* [Action item]: In the entries that follow, find the line containing "A (100) slab"; from there, copy every line exactly through the line containing "Sc 4.792 0.07 8.034".
⁂
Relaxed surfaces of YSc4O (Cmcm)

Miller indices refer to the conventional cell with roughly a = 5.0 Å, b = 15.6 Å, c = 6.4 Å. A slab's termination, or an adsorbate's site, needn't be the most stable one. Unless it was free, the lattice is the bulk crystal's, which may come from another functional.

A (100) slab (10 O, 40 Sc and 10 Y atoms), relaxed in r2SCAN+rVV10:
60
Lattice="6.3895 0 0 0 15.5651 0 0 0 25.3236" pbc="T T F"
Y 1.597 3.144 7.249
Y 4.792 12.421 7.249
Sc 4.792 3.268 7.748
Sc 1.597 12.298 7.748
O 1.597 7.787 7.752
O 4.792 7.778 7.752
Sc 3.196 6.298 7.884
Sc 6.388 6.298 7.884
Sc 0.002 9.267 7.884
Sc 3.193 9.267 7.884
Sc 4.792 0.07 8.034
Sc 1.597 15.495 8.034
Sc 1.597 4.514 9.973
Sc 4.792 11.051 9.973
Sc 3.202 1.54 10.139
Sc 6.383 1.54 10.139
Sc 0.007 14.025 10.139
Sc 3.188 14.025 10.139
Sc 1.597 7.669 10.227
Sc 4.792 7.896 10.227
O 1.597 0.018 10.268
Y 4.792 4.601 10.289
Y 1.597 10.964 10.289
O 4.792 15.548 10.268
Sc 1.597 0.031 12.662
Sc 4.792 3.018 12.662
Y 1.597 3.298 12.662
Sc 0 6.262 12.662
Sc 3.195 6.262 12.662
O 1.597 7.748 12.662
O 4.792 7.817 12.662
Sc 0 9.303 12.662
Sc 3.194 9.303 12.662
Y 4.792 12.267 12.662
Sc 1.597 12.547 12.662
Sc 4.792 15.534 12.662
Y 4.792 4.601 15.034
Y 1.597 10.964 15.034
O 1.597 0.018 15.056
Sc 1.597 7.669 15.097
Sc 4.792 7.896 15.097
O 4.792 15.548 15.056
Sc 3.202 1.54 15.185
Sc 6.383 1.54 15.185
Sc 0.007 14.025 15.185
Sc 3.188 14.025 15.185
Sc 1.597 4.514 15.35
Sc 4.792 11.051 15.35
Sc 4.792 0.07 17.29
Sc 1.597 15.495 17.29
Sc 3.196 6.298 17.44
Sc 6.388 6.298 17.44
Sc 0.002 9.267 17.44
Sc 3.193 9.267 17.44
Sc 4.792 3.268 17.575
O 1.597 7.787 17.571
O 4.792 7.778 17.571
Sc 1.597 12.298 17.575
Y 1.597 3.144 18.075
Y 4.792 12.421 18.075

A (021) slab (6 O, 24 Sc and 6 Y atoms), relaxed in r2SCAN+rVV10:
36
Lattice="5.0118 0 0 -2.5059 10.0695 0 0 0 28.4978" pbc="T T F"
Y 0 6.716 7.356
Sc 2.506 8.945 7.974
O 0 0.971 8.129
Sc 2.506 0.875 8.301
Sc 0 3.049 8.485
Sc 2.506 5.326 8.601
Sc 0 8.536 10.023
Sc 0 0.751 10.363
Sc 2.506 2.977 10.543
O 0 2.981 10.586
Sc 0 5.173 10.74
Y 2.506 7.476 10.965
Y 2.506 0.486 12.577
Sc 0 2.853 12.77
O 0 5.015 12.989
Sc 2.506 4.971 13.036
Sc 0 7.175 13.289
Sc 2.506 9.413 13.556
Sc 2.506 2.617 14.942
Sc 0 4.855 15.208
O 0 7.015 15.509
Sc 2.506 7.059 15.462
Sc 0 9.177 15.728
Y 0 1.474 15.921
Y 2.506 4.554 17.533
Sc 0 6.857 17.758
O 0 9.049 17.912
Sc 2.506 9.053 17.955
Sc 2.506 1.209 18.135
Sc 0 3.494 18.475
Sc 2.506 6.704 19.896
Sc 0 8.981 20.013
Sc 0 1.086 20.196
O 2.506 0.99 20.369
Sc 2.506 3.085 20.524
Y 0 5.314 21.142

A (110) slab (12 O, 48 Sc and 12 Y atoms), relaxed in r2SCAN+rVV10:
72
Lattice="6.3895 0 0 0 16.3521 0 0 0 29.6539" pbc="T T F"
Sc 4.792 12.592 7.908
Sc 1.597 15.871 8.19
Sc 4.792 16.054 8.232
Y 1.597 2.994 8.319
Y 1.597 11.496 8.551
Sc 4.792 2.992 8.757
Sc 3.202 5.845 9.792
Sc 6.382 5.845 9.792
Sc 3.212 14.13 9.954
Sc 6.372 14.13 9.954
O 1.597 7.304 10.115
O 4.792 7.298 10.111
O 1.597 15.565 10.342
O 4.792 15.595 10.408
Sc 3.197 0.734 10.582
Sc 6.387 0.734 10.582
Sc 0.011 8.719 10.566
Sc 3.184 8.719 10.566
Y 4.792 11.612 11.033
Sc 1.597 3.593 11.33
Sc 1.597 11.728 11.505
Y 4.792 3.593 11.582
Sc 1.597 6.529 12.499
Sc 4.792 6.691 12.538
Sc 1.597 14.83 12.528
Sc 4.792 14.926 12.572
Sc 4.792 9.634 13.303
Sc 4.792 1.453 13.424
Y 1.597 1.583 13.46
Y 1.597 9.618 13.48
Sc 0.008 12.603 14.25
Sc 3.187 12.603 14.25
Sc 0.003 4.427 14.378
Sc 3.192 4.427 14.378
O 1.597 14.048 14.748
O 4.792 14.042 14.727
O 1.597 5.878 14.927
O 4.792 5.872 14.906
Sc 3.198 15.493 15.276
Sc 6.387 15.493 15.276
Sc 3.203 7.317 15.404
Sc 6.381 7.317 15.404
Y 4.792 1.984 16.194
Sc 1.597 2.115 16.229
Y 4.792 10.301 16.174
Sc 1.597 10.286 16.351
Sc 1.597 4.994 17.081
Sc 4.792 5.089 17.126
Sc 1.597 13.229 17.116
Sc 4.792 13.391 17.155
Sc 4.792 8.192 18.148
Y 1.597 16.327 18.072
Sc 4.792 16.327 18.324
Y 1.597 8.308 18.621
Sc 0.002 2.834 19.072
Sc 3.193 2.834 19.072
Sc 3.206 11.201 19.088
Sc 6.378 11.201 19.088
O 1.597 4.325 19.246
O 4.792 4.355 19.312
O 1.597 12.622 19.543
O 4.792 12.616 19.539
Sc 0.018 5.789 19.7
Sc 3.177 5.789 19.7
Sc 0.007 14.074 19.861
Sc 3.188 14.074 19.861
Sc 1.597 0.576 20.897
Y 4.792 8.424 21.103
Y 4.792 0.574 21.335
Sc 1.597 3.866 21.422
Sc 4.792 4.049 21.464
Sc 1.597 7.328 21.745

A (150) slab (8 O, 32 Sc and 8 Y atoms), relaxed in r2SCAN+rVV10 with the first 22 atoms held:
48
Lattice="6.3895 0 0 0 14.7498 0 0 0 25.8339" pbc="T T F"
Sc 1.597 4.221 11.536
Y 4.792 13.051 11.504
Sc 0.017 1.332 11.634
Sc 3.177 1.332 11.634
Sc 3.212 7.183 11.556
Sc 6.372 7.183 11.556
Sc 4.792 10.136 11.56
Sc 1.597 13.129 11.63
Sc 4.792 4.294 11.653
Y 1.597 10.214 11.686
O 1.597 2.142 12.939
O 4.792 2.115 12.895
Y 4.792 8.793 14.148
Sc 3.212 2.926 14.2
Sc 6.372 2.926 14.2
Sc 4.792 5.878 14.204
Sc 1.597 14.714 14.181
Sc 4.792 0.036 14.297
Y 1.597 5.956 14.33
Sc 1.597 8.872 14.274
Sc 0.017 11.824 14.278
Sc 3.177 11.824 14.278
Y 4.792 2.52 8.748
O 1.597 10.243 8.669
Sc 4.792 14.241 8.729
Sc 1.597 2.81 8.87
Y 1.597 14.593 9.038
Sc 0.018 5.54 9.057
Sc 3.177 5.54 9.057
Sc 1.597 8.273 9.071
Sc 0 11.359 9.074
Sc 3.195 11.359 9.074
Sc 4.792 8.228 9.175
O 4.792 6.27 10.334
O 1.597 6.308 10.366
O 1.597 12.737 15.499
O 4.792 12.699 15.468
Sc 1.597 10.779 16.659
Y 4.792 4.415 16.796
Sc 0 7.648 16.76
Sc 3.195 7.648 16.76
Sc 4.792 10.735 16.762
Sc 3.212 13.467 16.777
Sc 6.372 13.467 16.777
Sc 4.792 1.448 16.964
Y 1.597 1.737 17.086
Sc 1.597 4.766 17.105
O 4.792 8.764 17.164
⁂
* [Written response]:
A (100) slab (10 O, 40 Sc and 10 Y atoms), relaxed in r2SCAN+rVV10:
60
Lattice="6.3895 0 0 0 15.5651 0 0 0 25.3236" pbc="T T F"
Y 1.597 3.144 7.249
Y 4.792 12.421 7.249
Sc 4.792 3.268 7.748
Sc 1.597 12.298 7.748
O 1.597 7.787 7.752
O 4.792 7.778 7.752
Sc 3.196 6.298 7.884
Sc 6.388 6.298 7.884
Sc 0.002 9.267 7.884
Sc 3.193 9.267 7.884
Sc 4.792 0.07 8.034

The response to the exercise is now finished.